What you need to produce from the material below is an exact transcription of the lines from the one with "Task: estimate the ML-DFT" through the one with "Task: estimate the ML-r2SCAN+rVV10 result for I4/mmm", both included, and no other line.

..............................

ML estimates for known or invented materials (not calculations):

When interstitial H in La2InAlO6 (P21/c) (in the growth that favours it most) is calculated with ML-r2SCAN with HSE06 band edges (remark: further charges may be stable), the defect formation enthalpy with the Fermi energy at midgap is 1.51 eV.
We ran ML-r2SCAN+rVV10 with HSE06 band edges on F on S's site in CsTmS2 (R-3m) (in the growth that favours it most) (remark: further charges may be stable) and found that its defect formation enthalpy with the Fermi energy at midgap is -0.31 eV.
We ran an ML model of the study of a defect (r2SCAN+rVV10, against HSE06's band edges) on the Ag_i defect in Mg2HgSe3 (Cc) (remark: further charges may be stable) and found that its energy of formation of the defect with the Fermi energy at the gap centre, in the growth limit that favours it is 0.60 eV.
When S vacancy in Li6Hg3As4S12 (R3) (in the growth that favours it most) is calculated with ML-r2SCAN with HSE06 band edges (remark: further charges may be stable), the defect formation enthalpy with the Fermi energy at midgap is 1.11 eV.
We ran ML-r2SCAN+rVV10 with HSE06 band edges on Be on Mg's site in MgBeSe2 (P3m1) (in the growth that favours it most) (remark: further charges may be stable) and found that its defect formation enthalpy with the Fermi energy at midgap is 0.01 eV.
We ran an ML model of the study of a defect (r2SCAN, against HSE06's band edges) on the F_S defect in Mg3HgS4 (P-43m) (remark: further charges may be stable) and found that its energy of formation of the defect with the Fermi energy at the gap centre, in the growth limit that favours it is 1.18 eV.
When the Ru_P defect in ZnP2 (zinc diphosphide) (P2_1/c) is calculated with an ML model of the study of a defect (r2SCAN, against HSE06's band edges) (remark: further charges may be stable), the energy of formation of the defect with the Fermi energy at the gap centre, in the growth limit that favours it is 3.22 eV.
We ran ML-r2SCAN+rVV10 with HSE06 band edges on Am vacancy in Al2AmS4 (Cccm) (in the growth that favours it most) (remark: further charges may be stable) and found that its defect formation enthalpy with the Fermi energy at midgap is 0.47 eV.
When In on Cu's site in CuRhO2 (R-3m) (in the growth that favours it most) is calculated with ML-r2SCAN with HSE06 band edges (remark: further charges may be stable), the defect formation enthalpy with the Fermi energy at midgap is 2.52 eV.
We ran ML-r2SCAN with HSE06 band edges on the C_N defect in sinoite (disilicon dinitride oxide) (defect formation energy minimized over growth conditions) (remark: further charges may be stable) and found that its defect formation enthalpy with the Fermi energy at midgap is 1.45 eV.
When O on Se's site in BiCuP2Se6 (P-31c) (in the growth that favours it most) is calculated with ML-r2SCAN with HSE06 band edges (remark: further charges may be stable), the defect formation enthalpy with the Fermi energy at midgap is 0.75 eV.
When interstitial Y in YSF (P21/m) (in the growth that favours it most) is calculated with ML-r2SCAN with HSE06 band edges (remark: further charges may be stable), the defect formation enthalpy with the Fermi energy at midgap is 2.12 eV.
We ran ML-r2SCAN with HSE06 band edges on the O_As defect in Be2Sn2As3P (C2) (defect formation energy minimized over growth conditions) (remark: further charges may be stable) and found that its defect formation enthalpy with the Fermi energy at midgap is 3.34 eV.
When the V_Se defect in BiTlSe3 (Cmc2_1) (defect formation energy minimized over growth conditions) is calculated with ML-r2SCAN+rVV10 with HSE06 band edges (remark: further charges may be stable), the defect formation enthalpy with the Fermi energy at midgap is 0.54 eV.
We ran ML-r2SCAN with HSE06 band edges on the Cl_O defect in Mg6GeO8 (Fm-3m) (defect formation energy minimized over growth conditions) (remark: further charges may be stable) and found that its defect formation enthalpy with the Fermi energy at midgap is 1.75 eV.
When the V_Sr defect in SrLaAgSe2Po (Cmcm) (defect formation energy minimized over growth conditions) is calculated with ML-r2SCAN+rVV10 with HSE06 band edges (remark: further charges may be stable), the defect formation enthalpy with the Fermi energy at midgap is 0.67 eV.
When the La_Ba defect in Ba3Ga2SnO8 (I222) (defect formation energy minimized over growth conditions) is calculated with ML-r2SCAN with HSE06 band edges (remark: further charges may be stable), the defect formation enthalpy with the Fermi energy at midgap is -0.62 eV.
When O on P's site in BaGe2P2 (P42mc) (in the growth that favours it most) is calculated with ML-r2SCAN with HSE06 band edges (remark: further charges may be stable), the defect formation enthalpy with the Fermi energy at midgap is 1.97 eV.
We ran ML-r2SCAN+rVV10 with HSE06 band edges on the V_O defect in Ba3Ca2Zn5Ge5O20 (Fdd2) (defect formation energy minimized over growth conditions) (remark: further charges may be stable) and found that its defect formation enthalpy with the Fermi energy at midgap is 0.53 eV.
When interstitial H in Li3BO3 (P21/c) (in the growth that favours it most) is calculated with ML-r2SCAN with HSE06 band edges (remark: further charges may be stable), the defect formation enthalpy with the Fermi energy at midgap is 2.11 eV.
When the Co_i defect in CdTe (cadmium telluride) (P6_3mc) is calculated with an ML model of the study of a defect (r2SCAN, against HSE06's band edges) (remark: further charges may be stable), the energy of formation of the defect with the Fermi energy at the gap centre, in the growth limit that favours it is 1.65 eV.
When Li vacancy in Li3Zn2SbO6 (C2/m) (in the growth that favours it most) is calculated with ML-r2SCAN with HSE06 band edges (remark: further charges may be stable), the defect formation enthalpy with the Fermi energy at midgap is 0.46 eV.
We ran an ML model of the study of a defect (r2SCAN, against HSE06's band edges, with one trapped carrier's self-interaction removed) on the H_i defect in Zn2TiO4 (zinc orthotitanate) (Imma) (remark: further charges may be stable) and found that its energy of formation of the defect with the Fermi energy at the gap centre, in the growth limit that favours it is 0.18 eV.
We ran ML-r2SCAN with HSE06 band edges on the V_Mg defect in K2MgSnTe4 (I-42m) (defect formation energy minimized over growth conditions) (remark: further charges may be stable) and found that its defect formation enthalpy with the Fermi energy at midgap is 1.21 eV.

..............................

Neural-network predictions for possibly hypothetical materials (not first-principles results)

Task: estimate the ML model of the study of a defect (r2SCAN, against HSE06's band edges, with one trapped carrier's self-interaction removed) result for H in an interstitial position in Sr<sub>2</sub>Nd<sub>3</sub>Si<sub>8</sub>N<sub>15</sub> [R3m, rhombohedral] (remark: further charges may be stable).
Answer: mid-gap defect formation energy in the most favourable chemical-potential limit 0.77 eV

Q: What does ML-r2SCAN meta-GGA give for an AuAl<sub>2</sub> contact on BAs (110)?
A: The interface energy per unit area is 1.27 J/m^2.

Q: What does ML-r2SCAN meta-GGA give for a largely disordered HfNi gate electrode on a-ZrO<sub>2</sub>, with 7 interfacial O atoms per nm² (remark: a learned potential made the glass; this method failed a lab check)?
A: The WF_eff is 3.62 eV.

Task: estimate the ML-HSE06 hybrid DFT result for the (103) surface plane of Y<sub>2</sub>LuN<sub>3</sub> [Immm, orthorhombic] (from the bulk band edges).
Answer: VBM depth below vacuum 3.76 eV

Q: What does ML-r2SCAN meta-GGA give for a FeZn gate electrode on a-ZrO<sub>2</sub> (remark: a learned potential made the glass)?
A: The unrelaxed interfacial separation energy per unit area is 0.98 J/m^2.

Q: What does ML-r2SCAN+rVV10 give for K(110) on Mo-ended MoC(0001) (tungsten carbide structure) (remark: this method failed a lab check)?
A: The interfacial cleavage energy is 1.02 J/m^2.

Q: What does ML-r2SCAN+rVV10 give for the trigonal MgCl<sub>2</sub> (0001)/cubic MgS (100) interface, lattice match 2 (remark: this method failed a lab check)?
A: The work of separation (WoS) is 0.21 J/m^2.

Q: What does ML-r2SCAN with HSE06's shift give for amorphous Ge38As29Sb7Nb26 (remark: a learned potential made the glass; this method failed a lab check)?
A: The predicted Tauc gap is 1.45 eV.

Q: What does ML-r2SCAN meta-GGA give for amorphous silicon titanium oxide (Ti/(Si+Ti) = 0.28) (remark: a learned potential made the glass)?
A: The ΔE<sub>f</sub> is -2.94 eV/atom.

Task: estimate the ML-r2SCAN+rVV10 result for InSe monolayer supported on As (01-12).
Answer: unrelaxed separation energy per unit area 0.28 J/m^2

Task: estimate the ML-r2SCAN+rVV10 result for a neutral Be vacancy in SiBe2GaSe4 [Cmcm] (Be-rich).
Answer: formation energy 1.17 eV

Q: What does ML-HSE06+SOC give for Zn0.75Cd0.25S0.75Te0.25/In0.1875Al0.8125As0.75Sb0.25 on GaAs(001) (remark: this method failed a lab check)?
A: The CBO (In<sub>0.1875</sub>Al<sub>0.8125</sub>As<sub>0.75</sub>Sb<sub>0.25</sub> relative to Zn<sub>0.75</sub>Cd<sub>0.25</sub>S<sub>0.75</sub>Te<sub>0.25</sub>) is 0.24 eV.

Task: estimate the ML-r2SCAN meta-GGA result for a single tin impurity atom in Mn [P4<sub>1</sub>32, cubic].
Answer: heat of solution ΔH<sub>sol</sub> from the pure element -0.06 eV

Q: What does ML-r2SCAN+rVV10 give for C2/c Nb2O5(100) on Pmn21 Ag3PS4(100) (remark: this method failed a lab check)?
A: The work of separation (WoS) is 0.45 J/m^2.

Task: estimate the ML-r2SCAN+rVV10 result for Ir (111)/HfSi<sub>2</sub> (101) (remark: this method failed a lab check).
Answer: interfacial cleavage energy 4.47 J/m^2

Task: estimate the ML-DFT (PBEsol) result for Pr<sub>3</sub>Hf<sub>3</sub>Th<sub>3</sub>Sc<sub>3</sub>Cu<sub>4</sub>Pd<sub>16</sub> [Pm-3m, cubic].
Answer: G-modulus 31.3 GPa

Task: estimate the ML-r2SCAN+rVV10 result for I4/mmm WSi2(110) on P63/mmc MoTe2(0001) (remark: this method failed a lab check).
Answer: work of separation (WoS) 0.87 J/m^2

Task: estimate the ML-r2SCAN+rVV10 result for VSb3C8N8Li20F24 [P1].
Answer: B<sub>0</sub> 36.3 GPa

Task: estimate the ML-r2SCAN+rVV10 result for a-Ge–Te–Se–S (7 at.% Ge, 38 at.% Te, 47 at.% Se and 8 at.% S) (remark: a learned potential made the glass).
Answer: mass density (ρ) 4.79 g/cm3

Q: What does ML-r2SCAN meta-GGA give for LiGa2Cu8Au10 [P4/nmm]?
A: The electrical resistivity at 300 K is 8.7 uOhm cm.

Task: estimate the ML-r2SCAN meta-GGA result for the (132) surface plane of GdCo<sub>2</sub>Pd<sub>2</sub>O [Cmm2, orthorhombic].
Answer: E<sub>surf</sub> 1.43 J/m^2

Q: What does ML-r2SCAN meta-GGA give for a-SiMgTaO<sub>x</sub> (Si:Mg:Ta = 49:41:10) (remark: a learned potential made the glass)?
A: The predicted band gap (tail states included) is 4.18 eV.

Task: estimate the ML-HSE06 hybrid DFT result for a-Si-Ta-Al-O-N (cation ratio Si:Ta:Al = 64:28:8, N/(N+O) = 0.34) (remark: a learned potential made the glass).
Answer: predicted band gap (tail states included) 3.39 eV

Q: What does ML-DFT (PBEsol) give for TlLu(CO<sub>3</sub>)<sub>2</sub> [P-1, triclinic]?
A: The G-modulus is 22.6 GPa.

..............................

- **WRITTEN RESPONSE**
Task: estimate the ML-DFT (PBEsol) result for Pr<sub>3</sub>Hf<sub>3</sub>Th<sub>3</sub>Sc<sub>3</sub>Cu<sub>4</sub>Pd<sub>16</sub> [Pm-3m, cubic].
Answer: G-modulus 31.3 GPa

Task: estimate the ML-r2SCAN+rVV10 result for I4/mmm WSi2(110) on P63/mmc MoTe2(0001) (remark: this method failed a lab check).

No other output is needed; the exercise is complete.